Aim of the task
For this task, every record below must be reproduced exactly.
++++ Data for this task
   1 F= -.22755424E+04 E0= -.22755401E+04  d E =-.466589E-02  mag=     9.0008
   1 F= -.22762120E+04 E0= -.22762096E+04  d E =-.488362E-02  mag=     9.0000
   1 F= -.22764217E+04 E0= -.22764215E+04  d E =-.365110E-03  mag=     9.0000
   1 F= -.22764984E+04 E0= -.22764982E+04  d E =-.295133E-03  mag=     9.0032
   1 F= -.22765491E+04 E0= -.22765490E+04  d E =-.185967E-03  mag=     9.0000
   1 F= -.22765523E+04 E0= -.22765521E+04  d E =-.270771E-03  mag=     9.0000
   1 F= -.22765614E+04 E0= -.22765612E+04  d E =-.282580E-03  mag=     9.0000
   1 F= -.22765585E+04 E0= -.22765584E+04  d E =-.247384E-03  mag=     9.0000
   1 F= -.22765589E+04 E0= -.22765588E+04  d E =-.283644E-03  mag=     9.0000
   1 F= -.22765602E+04 E0= -.22765601E+04  d E =-.317297E-03  mag=     9.0000
   1 F= -.22765561E+04 E0= -.22765560E+04  d E =-.329001E-03  mag=     8.9982
   1 F= -.22765286E+04 E0= -.22765284E+04  d E =-.292678E-03  mag=     8.9958
   1 F= -.22765642E+04 E0= -.22765641E+04  d E =-.275450E-03  mag=     9.0003
   1 F= -.22765612E+04 E0= -.22765611E+04  d E =-.234206E-03  mag=     9.0000

       N       E                     dE             d eps       ncg     rms          rms(c)
...
DAV:  39    -0.227656352426E+04    0.46065E-03   -0.21455E-03  1275   0.125E-01    0.112E+00
DAV:  40    -0.227656164757E+04    0.18767E-02   -0.72808E-03  2835   0.208E-01    0.921E-01
DAV:  41    -0.227656198112E+04   -0.33354E-03   -0.11547E-03  1470   0.160E-01    0.881E-01
DAV:  42    -0.227656068348E+04    0.12976E-02   -0.13389E-02  3195   0.290E-01    0.578E-01
DAV:  43    -0.227656121551E+04   -0.53203E-03   -0.64811E-03  3330   0.190E-01    0.526E-01
DAV:  44    -0.227656120127E+04    0.14243E-04   -0.66972E-04  1215   0.153E-01
   1 F= -.22765612E+04 E0= -.22765611E+04  d E =-.234206E-03  mag=     9.0000

  free  energy   TOTEN  =     -2276.56120127 eV
  energy  without entropy=    -2276.56096706  energy(sigma->0) =    -2276.56108417
```

It started from PET-OMat's structure, with the bonds round one or two ions bent to hold the extra charge, slightly shaken. In 14 steps F fell by 1.02 eV, E0 ended at −2276.5611 eV, and the largest force ended at 0.081 eV/Å. The cell's moment is 9.00 μB, against 0.00 without the defect. The relaxation and the second sampling of k took 193 min of wall time on 60 CPU cores.

Its atoms are Sc 1 to 8, Br 9 to 96, Sn 97 to 104, Gd 105 to 113 and Ho 114 to 121. These are the relaxed atoms nearest to the defect, and any others that moved far, with the moments that VASP found in their spheres.

| Atom | From the defect (Å) | Offset x, y, z (Å) | Moved (Å) | Moment (μB) |
|---|---|---|---|---|
| Gd113 (the defect's) | 0.00 | 0.00 0.00 0.00 |  | 6.82 |
| Br62 | 2.79 | 2.41 1.16 −0.77 | 0.10 | −0.02 |
| Br63 | 2.79 | 1.09 −0.48 2.53 | 0.14 | −0.03 |
| Br47 | 2.80 | −1.03 2.56 0.43 | 0.09 | −0.01 |
| Br14 | 2.81 | −2.30 −1.56 0.41 | 0.06 | −0.03 |
| Br29 | 2.82 | 1.28 −2.40 −0.74 | 0.06 | −0.03 |
| Br13 | 2.82 | −0.99 0.17 −2.64 | 0.08 | −0.03 |
| Sn97 | 4.30 | −3.54 1.06 2.19 | 0.40 | 0.00 |
| Gd109 | 4.43 | 3.44 −1.12 −2.55 | 0.32 | 6.82 |
| Gd110 | 4.51 | 2.65 −2.98 2.10 | 0.21 | 6.82 |
| Gd105 | 4.53 | −3.67 −1.04 −2.44 | 0.22 | 6.82 |
| Br18 | 4.57 | −4.34 1.22 −0.71 | 0.07 | −0.01 |
| Sn101 | 4.57 | 3.91 1.06 2.12 | 0.53 | 0.00 |
| Sn100 | 4.57 | −2.40 3.03 −2.45 | 0.49 | 0.00 |
| Sn104 | 6.02 | 4.71 2.84 −2.45 | 0.31 | 0.00 |

VASP's levels round the last filled one were these, in eV.

```
 spin component 1
 k-point     1 :       0.2300    0.2700   -0.2080
  band No.  band energies     occupation
    524       0.5557      1.00000
    525       0.6842      1.00000
    526       0.7043      1.00000
    527       0.7468      1.00000
    528       3.1954      1.00000
    529       3.2469      0.99732
    530       3.3258      0.00264
    531       3.3426      0.00003
    532       3.5850      0.00000
    533       3.6272      0.00000
    534       3.6496      0.00000
    535       3.7200      0.00000
 spin component 2
 k-point     1 :       0.2300    0.2700   -0.2080
  band No.  band energies     occupation
    515       0.3617      1.00000
    516       0.4124      1.00000
    517       0.5576      1.00000
    518       0.6887      1.00000
    519       0.7079      1.00000
    520       0.7479      1.00000
    521       3.6587      0.00000
    522       3.6791      0.00000
    523       3.7203      0.00000
    524       3.7325      0.00000
    525       3.7936      0.00000
    526       3.8311      0.00000
```

The mean potential at the atoms differs from the perfect cell's so that −0.098 eV is added to each, and the perfect cell's highest filled level, 0.821 eV, is taken away. The shares are from VASP's projections on the atoms.

| Spin | Band | Level (eV) | Filling | Atoms spanned | Largest shares |
|---|---|---|---|---|---|
| up | 529 | 2.33 | 1.00 | 10 | Sc4 16%, Sc6 12%, Sc3 12% |
| up | 530 | 2.41 | 0.00 | 9.7 | Sc2 16%, Sc1 12%, Sc8 12% |
| down | 520 | −0.17 | 1.00 | 13.1 | Sn98 20%, Br35 10%, Br24 8% |
| down | 521 | 2.74 | 0.00 | 8.1 | Sc8 21%, Sc2 19%, Sc7 16% |

The orbital that holds the electron, or part of it, spans 10 atoms and lies near the conduction band's edge, so the electron has gone to the band. From this start the defect doesn't localise that carrier, so this isn't counted as a charge state of its own. The carrier is taken as free, which leaves out any weaker binding.

##### Its transition levels

Only charge +3 counts as a state of its own, so no level is found.

#### The Gd-on-Ho antisite, on site Ho1

##### Charge +2, started with one Sn oxidised by two

VASP printed this energy after each step of the relaxation, in eV, and then these last iterations.

```
   1 F= -.22402475E+04 E0= -.22402419E+04  d E =-.112728E-01  mag=     6.1525
   1 F= -.22412250E+04 E0= -.22412204E+04  d E =-.920085E-02  mag=     7.0000
   1 F= -.22413699E+04 E0= -.22413655E+04  d E =-.877275E-02  mag=     6.9987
++++++++
Task result
   1 F= -.22755424E+04 E0= -.22755401E+04  d E =-.466589E-02  mag=     9.0008
   1 F= -.22762120E+04 E0= -.22762096E+04  d E =-.488362E-02  mag=     9.0000
   1 F= -.22764217E+04 E0= -.22764215E+04  d E =-.365110E-03  mag=     9.0000
   1 F= -.22764984E+04 E0= -.22764982E+04  d E =-.295133E-03  mag=     9.0032
   1 F= -.22765491E+04 E0= -.22765490E+04  d E =-.185967E-03  mag=     9.0000
   1 F= -.22765523E+04 E0= -.22765521E+04  d E =-.270771E-03  mag=     9.0000
   1 F= -.22765614E+04 E0= -.22765612E+04  d E =-.282580E-03  mag=     9.0000
   1 F= -.22765585E+04 E0= -.22765584E+04  d E =-.247384E-03  mag=     9.0000
   1 F= -.22765589E+04 E0= -.22765588E+04  d E =-.283644E-03  mag=     9.0000
   1 F= -.22765602E+04 E0= -.22765601E+04  d E =-.317297E-03  mag=     9.0000
   1 F= -.22765561E+04 E0= -.22765560E+04  d E =-.329001E-03  mag=     8.9982
   1 F= -.22765286E+04 E0= -.22765284E+04  d E =-.292678E-03  mag=     8.9958
   1 F= -.22765642E+04 E0= -.22765641E+04  d E =-.275450E-03  mag=     9.0003
   1 F= -.22765612E+04 E0= -.22765611E+04  d E =-.234206E-03  mag=     9.0000

       N       E                     dE             d eps       ncg     rms          rms(c)
...
DAV:  39    -0.227656352426E+04    0.46065E-03   -0.21455E-03  1275   0.125E-01    0.112E+00
DAV:  40    -0.227656164757E+04    0.18767E-02   -0.72808E-03  2835   0.208E-01    0.921E-01
DAV:  41    -0.227656198112E+04   -0.33354E-03   -0.11547E-03  1470   0.160E-01    0.881E-01
DAV:  42    -0.227656068348E+04    0.12976E-02   -0.13389E-02  3195   0.290E-01    0.578E-01
DAV:  43    -0.227656121551E+04   -0.53203E-03   -0.64811E-03  3330   0.190E-01    0.526E-01
DAV:  44    -0.227656120127E+04    0.14243E-04   -0.66972E-04  1215   0.153E-01
   1 F= -.22765612E+04 E0= -.22765611E+04  d E =-.234206E-03  mag=     9.0000

  free  energy   TOTEN  =     -2276.56120127 eV
  energy  without entropy=    -2276.56096706  energy(sigma->0) =    -2276.56108417
```

It started from PET-OMat's structure, with the bonds round one or two ions bent to hold the extra charge, slightly shaken. In 14 steps F fell by 1.02 eV, E0 ended at −2276.5611 eV, and the largest force ended at 0.081 eV/Å. The cell's moment is 9.00 μB, against 0.00 without the defect. The relaxation and the second sampling of k took 193 min of wall time on 60 CPU cores.

Its atoms are Sc 1 to 8, Br 9 to 96, Sn 97 to 104, Gd 105 to 113 and Ho 114 to 121. These are the relaxed atoms nearest to the defect, and any others that moved far, with the moments that VASP found in their spheres.

| Atom | From the defect (Å) | Offset x, y, z (Å) | Moved (Å) | Moment (μB) |
|---|---|---|---|---|
| Gd113 (the defect's) | 0.00 | 0.00 0.00 0.00 |  | 6.82 |
| Br62 | 2.79 | 2.41 1.16 −0.77 | 0.10 | −0.02 |
| Br63 | 2.79 | 1.09 −0.48 2.53 | 0.14 | −0.03 |
| Br47 | 2.80 | −1.03 2.56 0.43 | 0.09 | −0.01 |
| Br14 | 2.81 | −2.30 −1.56 0.41 | 0.06 | −0.03 |
| Br29 | 2.82 | 1.28 −2.40 −0.74 | 0.06 | −0.03 |
| Br13 | 2.82 | −0.99 0.17 −2.64 | 0.08 | −0.03 |
| Sn97 | 4.30 | −3.54 1.06 2.19 | 0.40 | 0.00 |
| Gd109 | 4.43 | 3.44 −1.12 −2.55 | 0.32 | 6.82 |
| Gd110 | 4.51 | 2.65 −2.98 2.10 | 0.21 | 6.82 |
| Gd105 | 4.53 | −3.67 −1.04 −2.44 | 0.22 | 6.82 |
| Br18 | 4.57 | −4.34 1.22 −0.71 | 0.07 | −0.01 |
| Sn101 | 4.57 | 3.91 1.06 2.12 | 0.53 | 0.00 |
| Sn100 | 4.57 | −2.40 3.03 −2.45 | 0.49 | 0.00 |
| Sn104 | 6.02 | 4.71 2.84 −2.45 | 0.31 | 0.00 |

VASP's levels round the last filled one were these, in eV.

```
 spin component 1
 k-point     1 :       0.2300    0.2700   -0.2080
  band No.  band energies     occupation
    524       0.5557      1.00000
    525       0.6842      1.00000
    526       0.7043      1.00000
    527       0.7468      1.00000
    528       3.1954      1.00000
    529       3.2469      0.99732
    530       3.3258      0.00264
    531       3.3426      0.00003
    532       3.5850      0.00000
    533       3.6272      0.00000
    534       3.6496      0.00000
    535       3.7200      0.00000
 spin component 2
 k-point     1 :       0.2300    0.2700   -0.2080
  band No.  band energies     occupation
    515       0.3617      1.00000
    516       0.4124      1.00000
    517       0.5576      1.00000
    518       0.6887      1.00000
    519       0.7079      1.00000
    520       0.7479      1.00000
    521       3.6587      0.00000
    522       3.6791      0.00000
    523       3.7203      0.00000
    524       3.7325      0.00000
    525       3.7936      0.00000
    526       3.8311      0.00000
```

The mean potential at the atoms differs from the perfect cell's so that −0.098 eV is added to each, and the perfect cell's highest filled level, 0.821 eV, is taken away. The shares are from VASP's projections on the atoms.

| Spin | Band | Level (eV) | Filling | Atoms spanned | Largest shares |
|---|---|---|---|---|---|
| up | 529 | 2.33 | 1.00 | 10 | Sc4 16%, Sc6 12%, Sc3 12% |
| up | 530 | 2.41 | 0.00 | 9.7 | Sc2 16%, Sc1 12%, Sc8 12% |
| down | 520 | −0.17 | 1.00 | 13.1 | Sn98 20%, Br35 10%, Br24 8% |
| down | 521 | 2.74 | 0.00 | 8.1 | Sc8 21%, Sc2 19%, Sc7 16% |

The orbital that holds the electron, or part of it, spans 10 atoms and lies near the conduction band's edge, so the electron has gone to the band. From this start the defect doesn't localise that carrier, so this isn't counted as a charge state of its own. The carrier is taken as free, which leaves out any weaker binding.

##### Its transition levels

Only charge +3 counts as a state of its own, so no level is found.

#### The Gd-on-Ho antisite, on site Ho1

##### Charge +2, started with one Sn oxidised by two

VASP printed this energy after each step of the relaxation, in eV, and then these last iterations.

```
   1 F= -.22402475E+04 E0= -.22402419E+04  d E =-.112728E-01  mag=     6.1525
   1 F= -.22412250E+04 E0= -.22412204E+04  d E =-.920085E-02  mag=     7.0000
   1 F= -.22413699E+04 E0= -.22413655E+04  d E =-.877275E-02  mag=     6.9987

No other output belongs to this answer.